▶ **Exercise aim**:
Your answer must hold only the lines below from the line containing "A: The hole mass is 0.29 m_e." through the line containing "Answer: formation energy -3.1 eV/atom", each reproduced exactly.
_ _ _
Task: estimate the ML-DFT-HSE06 result for NbSbO5 [C2/c].
Answer: estimated band gap 3.8 eV

Q: What does ML-DFT-r2SCAN give for ordered Cs$_{1.5}$Rb$_{1.5}$ReO$_{5}$ [R32]?
A: The mean lattice thermal conductivity with one isotope of each element at 300 K by the Boltzmann equation in r2SCAN is 0.5 W/(m K).

Task: estimate the ML model of a dielectric-dependent hybrid with spin–orbit coupling result for β-Al0.5In0.25Ga1.25O3/β-Al0.5In0.5GaO3 on β-Al0.25In0.25Ga1.5O3(001) (remark: this method failed a lab check).
Answer: hole barrier from the first layer into the second -0.1 eV

Task: estimate the ML-DFT-r2SCAN result for YAgHg2F8 [I422].
Answer: estimated band gap 1.0 eV

Task: estimate the ML-DFT-r2SCAN result for Li7Ac7AlH10N7 [P-3].
Answer: hole mass 1.5 m_e

Q: What does ML-r2SCAN+rVV10 give for Pb$_{4}$OS$_{3}$ [R$\bar{3}$m]?
A: The hole mass is 0.29 m_e.

Task: estimate the ML-r2SCAN+rVV10 result for glassy Zr$_{22.5}$Hf$_{10.3}$La$_{4.1}$O$_{46.1}$N$_{17.1}$ (remark: a learned potential made the glass).
Answer: formation energy -3.1 eV/atom

Q: What does ML-DFT-r2SCAN give for intermetallic Tm$_{3}$Au$_{3}$Ga$_{4}$ [I$\bar{4}$3d] (remark: without LO-TO splitting)?
A: The top optical phonon is 194 cm-1.

Q: What does ML-DFT-r2SCAN give for RbZnNpS$_{3}$ (rubidium zinc neptunium sulfide) [Cmcm] (T = 300 K)?
A: The isotopically pure lattice thermal conductivity is 1.9 W/(m K).

Q: What does ML-r2SCAN+rVV10 give for amorphous Ge28Sb16Te38S18 (remark: a learned potential made the glass)?
A: The Young's modulus is 24 GPa.

Task: estimate the ML-HSE06 with spin–orbit coupling result for the GaSb/In$_{0.625}$Al$_{0.375}$As$_{0.75}$Sb$_{0.25}$ heterojunction (substrate: InP(001)) (remark: this method failed a lab check).
Answer: electron barrier from the first layer into the second -0.5 eV

Q: What does ML-DFT-r2SCAN give for intermetallic KPt$_{2}$Zn$_{2}$ [I4/mmm]?
A: The plasma frequency is 4.7 eV.

Q: What does ML-r2SCAN+rVV10 give for P-4m2 Si3Ge(110) [diamond structure (100)] on Fm-3m Ir(111) (remark: this method failed a lab check)?
A: The work of separation is 4.2 J/m².

Task: estimate the ML-DFT-r2SCAN result for the (0001) surface of Zr2W3Si [P63/mmc].
Answer: work function 3.6 eV

Q: What does ML-r2SCAN+U give for LaZnGaFe$_{4}$O$_{10}$ [R3]?
A: The bulk modulus is 183 GPa.

Q: What does ML-DFT-r2SCAN give for one lithium and one tantalum atom with their lattice sites swapped in Li$_{3}$Sr$_{2}$TaN$_{4}$ (lithium strontium tantalum nitride) [P4$_{2}$nm] (charge: 0)?
A: The energy to exchange two nearby atoms is 2.9 eV.

Task: estimate the ML-r2SCAN+rVV10 result for glassy Se-Ta-Ge-Sb (29 at.% Ta, 21 at.% Ge and 13 at.% Sb, balance Se) (remark: a learned potential made the glass).
Answer: Young's modulus 55 GPa

Q: What does ML-r2SCAN+rVV10 give for Sm2Lu2Mg3Sb2O14 [Cm] (remark: 4f levels left out)?
A: The estimated band gap is 3.9 eV.

Task: estimate the ML-r2SCANh result for BeSi$_{2}$O$_{5}$ [C2/c].
Answer: static permittivity 5.9

Task: estimate the ML-DFT-r2SCAN result for Ta5Al2P [I4/mcm].
Answer: shear modulus 122 GPa

Q: What does ML-r2SCAN+U give for the (121) surface plane of LiCuAsO$_{4}$ [Imma]?
A: The surface energy is 0.9 J/m2.

Task: estimate the ML-DFT-r2SCAN result for intermetallic ZnCr$_{2}$Pt$_{9}$ [P4/mmm].
Answer: energy of formation -0.4 eV/atom

Task: estimate the ML-r2SCAN+rVV10 with HSE06 band edges result for the fluorite-type PrH$_{2}$(111)/hexagonal InN(10$\bar{1}$0) contact (remark: this method failed a lab check; 4f levels left out).
Answer: electron barrier -0.8 eV

Task: estimate the ML-DFT-r2SCAN result for Zn$_{2}$Ge$_{4}$Sb$_{4}$Rh$_{5}$Au [P$\bar{4}$m2].
Answer: shear modulus 34 GPa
_ _ _
▶ **Exercise answer**:
A: The hole mass is 0.29 m_e.

Task: estimate the ML-r2SCAN+rVV10 result for glassy Zr$_{22.5}$Hf$_{10.3}$La$_{4.1}$O$_{46.1}$N$_{17.1}$ (remark: a learned potential made the glass).
Answer: formation energy -3.1 eV/atom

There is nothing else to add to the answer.